### ACTIVITY
Return every record exactly as it appears. Leave nothing out.

### INPUT DATA
Crystal  Symmetry  System  Functional  Remark  Transition level above valence band (0/-1) [eV]
CaMgMnP2  P3m1  P on Ca's site  ML-HSE06  further charges may be stable  1.1
GaS  P-6m2, no. 187  vanadium on the S site  ML-HSE06  further charges may be stable  1.2
BaLa2PtO5  P4/mbm, no. 127  vanadium on the La site  ML-r2SCAN with HSE06 band edges  further charges may be stable  2.4
Cu2CdSiTe2S2  C2, no. 5  Cu-site vacancy (V_Cu)  ML-r2SCAN with HSE06 band edges  further charges may be stable  0.1
CuMg2F6  P4_2/mnm, no. 136  F-site vacancy (V_F)  ML-r2SCAN with HSE06 band edges  further charges may be stable  4.8
HfSe3  P2_1/m, no. 11  N on the Se site (N_Se)  ML-HSE06  further charges may be stable  0.4
β-AlF3  -  H interstitial defect (H_i)  ML-HSE06  further charges may be stable  7.6
KNaSe  Pnma  Na vacancy  ML-r2SCAN+rVV10 with HSE06 band edges  further charges may be stable  0.9
NaCaSiO3(OH)  P21  Li on Ca's site  ML-r2SCAN with HSE06 band edges  further charges may be stable  1.8
MgTa2O6  C2/m, no. 12  antisite Mg on the Ta sublattice (Mg_Ta)  ML-r2SCAN with HSE06 band edges  further charges may be stable  1.7
Al9Co6Rh5O30  Cmm2  Mg on Al's site  ML-r2SCAN with HSE06 band edges  further charges may be stable  0.9
Mg2TeSe  Cm  Li on Mg's site  ML-HSE06  further charges may be stable  0.6
Zn2TeS  R3m  N on Te's site  ML-r2SCAN with HSE06 band edges  further charges may be stable  0.0
SrTaF7  P21/m  W on Ta's site  ML-HSE06  further charges may be stable  6.1
BeSnP2  I-42d  Mn on Sn's site  ML-HSE06  further charges may be stable  0.3
ordered Mg0.2Cd0.8Te  I-4m2, no. 119  antisite Cd on the Te sublattice (Cd_Te)  ML-DD-RSH-CAM  further charges may be stable  2.1
ordered Zn0.5Hg0.5Se  I-42d, no. 122  antisite Se on the Zn sublattice (Se_Zn)  ML-r2SCAN with HSE06 band edges  further charges may be stable  1.1
LaGaO3  Pnma, no. 62  O-site vacancy (V_O)  ML-DD-RSH-CAM  further charges may be stable  5.9
NaPaP2  R-3m, no. 166  Pa-site vacancy (V_Pa)  ML-HSE06  further charges may be stable  1.1
SrSb2O6  P-31m  O vacancy  ML-HSE06  further charges may be stable  4.6
Si3P4  P6_3/m, no. 176  Si-site vacancy (V_Si)  ML-r2SCAN with HSE06 band edges  further charges may be stable  0.9
GeO2  Pbca, no. 61  Cu on the Ge site (Cu_Ge)  ML-HSE06  further charges may be stable  1.5
Zn3Se2S  Cc  N on S's site  ML-r2SCAN with HSE06 band edges  further charges may be stable  0.1
Er2MgTe4  Fd-3m, no. 227  antisite Mg on the Er sublattice (Mg_Er)  ML-r2SCAN+rVV10 with HSE06 band edges  further charges may be stable; 4f levels left out  0.1
SrSO4  Pnma, no. 62  N on the O site (N_O)  ML-HSE06  further charges may be stable  2.7
AlSiS  Cmcm, no. 63  Zr on the Al site (Zr_Al)  ML-HSE06  further charges may be stable  1.4
BeSe₂Zn  No. 122  K dopant on a Zn site  ML-HSE06  further charges may be stable  0.6
MgGeO3  C2/c, no. 15  N on the Ge site (N_Ge)  ML-DD-RSH-CAM  further charges may be stable  4.6
Cs2GeSe3  P2_1/m, no. 11  Cu on the Ge site (Cu_Ge)  ML-DD-RSH-CAM  further charges may be stable  1.5
MgMnCd2Te4  R3c, no. 161  antisite Te on the Mn sublattice (Te_Mn)  ML-HSE06  further charges may be stable  1.5
Sn2GeO6  Pbcn, no. 60  Ge-site vacancy (V_Ge)  ML-r2SCAN with HSE06 band edges  further charges may be stable  2.1
Ag3SbS3  R3, no. 146  antisite Ag on the Sb sublattice (Ag_Sb)  ML-DD-RSH-CAM  further charges may be stable  0.5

### WRITTEN SOLUTION
Crystal  Symmetry  System  Functional  Remark  Transition level above valence band (0/-1) [eV]
CaMgMnP2  P3m1  P on Ca's site  ML-HSE06  further charges may be stable  1.1
GaS  P-6m2, no. 187  vanadium on the S site  ML-HSE06  further charges may be stable  1.2
BaLa2PtO5  P4/mbm, no. 127  vanadium on the La site  ML-r2SCAN with HSE06 band edges  further charges may be stable  2.4
Cu2CdSiTe2S2  C2, no. 5  Cu-site vacancy (V_Cu)  ML-r2SCAN with HSE06 band edges  further charges may be stable  0.1
CuMg2F6  P4_2/mnm, no. 136  F-site vacancy (V_F)  ML-r2SCAN with HSE06 band edges  further charges may be stable  4.8
HfSe3  P2_1/m, no. 11  N on the Se site (N_Se)  ML-HSE06  further charges may be stable  0.4
β-AlF3  -  H interstitial defect (H_i)  ML-HSE06  further charges may be stable  7.6
KNaSe  Pnma  Na vacancy  ML-r2SCAN+rVV10 with HSE06 band edges  further charges may be stable  0.9
NaCaSiO3(OH)  P21  Li on Ca's site  ML-r2SCAN with HSE06 band edges  further charges may be stable  1.8
MgTa2O6  C2/m, no. 12  antisite Mg on the Ta sublattice (Mg_Ta)  ML-r2SCAN with HSE06 band edges  further charges may be stable  1.7
Al9Co6Rh5O30  Cmm2  Mg on Al's site  ML-r2SCAN with HSE06 band edges  further charges may be stable  0.9
Mg2TeSe  Cm  Li on Mg's site  ML-HSE06  further charges may be stable  0.6
Zn2TeS  R3m  N on Te's site  ML-r2SCAN with HSE06 band edges  further charges may be stable  0.0
SrTaF7  P21/m  W on Ta's site  ML-HSE06  further charges may be stable  6.1
BeSnP2  I-42d  Mn on Sn's site  ML-HSE06  further charges may be stable  0.3
ordered Mg0.2Cd0.8Te  I-4m2, no. 119  antisite Cd on the Te sublattice (Cd_Te)  ML-DD-RSH-CAM  further charges may be stable  2.1
ordered Zn0.5Hg0.5Se  I-42d, no. 122  antisite Se on the Zn sublattice (Se_Zn)  ML-r2SCAN with HSE06 band edges  further charges may be stable  1.1
LaGaO3  Pnma, no. 62  O-site vacancy (V_O)  ML-DD-RSH-CAM  further charges may be stable  5.9
NaPaP2  R-3m, no. 166  Pa-site vacancy (V_Pa)  ML-HSE06  further charges may be stable  1.1
SrSb2O6  P-31m  O vacancy  ML-HSE06  further charges may be stable  4.6
Si3P4  P6_3/m, no. 176  Si-site vacancy (V_Si)  ML-r2SCAN with HSE06 band edges  further charges may be stable  0.9
GeO2  Pbca, no. 61  Cu on the Ge site (Cu_Ge)  ML-HSE06  further charges may be stable  1.5
Zn3Se2S  Cc  N on S's site  ML-r2SCAN with HSE06 band edges  further charges may be stable  0.1
Er2MgTe4  Fd-3m, no. 227  antisite Mg on the Er sublattice (Mg_Er)  ML-r2SCAN+rVV10 with HSE06 band edges  further charges may be stable; 4f levels left out  0.1
SrSO4  Pnma, no. 62  N on the O site (N_O)  ML-HSE06  further charges may be stable  2.7
AlSiS  Cmcm, no. 63  Zr on the Al site (Zr_Al)  ML-HSE06  further charges may be stable  1.4
BeSe₂Zn  No. 122  K dopant on a Zn site  ML-HSE06  further charges may be stable  0.6
MgGeO3  C2/c, no. 15  N on the Ge site (N_Ge)  ML-DD-RSH-CAM  further charges may be stable  4.6
Cs2GeSe3  P2_1/m, no. 11  Cu on the Ge site (Cu_Ge)  ML-DD-RSH-CAM  further charges may be stable  1.5
MgMnCd2Te4  R3c, no. 161  antisite Te on the Mn sublattice (Te_Mn)  ML-HSE06  further charges may be stable  1.5
Sn2GeO6  Pbcn, no. 60  Ge-site vacancy (V_Ge)  ML-r2SCAN with HSE06 band edges  further charges may be stable  2.1
Ag3SbS3  R3, no. 146  antisite Ag on the Sb sublattice (Ag_Sb)  ML-DD-RSH-CAM  further charges may be stable  0.5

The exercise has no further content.